*Assigned task*
Look below for the line containing "c 10.41 angstrom"; from there, print each line exactly up to and including the line containing "compound, space group, system, functional, remark, result", and stop.

Stored data:

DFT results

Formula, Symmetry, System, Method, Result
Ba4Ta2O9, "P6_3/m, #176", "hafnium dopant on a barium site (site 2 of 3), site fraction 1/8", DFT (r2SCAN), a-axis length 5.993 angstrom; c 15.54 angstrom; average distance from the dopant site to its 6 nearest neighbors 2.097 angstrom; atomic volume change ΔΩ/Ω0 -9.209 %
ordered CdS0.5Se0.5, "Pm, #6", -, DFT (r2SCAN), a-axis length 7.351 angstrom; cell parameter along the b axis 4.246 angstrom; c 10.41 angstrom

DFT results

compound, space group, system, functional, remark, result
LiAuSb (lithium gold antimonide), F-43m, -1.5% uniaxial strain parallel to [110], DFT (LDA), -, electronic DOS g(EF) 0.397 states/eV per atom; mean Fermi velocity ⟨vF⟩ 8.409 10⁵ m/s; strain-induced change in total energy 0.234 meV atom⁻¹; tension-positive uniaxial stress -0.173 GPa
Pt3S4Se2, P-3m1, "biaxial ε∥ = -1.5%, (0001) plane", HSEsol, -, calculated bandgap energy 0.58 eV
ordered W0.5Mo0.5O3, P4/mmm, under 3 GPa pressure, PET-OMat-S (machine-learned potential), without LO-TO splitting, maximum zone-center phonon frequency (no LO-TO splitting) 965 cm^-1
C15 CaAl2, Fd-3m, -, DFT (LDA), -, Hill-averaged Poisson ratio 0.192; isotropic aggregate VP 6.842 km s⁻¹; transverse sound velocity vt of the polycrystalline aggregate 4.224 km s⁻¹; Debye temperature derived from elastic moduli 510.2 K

==

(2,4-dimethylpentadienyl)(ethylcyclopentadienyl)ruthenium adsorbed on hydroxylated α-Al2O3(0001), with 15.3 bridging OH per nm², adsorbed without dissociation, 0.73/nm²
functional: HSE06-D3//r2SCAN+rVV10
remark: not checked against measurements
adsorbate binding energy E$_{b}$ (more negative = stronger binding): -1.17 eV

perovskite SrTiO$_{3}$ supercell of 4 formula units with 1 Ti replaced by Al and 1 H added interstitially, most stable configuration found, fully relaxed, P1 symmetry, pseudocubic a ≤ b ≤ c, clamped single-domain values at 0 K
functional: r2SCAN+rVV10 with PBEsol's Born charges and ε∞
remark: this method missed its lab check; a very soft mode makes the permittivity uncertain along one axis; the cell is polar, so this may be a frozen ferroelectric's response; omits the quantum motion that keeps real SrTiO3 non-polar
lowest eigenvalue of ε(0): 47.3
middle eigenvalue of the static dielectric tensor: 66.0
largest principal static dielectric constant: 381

*Result below*
ordered CdS0.5Se0.5, "Pm, #6", -, DFT (r2SCAN), a-axis length 7.351 angstrom; cell parameter along the b axis 4.246 angstrom; c 10.41 angstrom

DFT results

compound, space group, system, functional, remark, result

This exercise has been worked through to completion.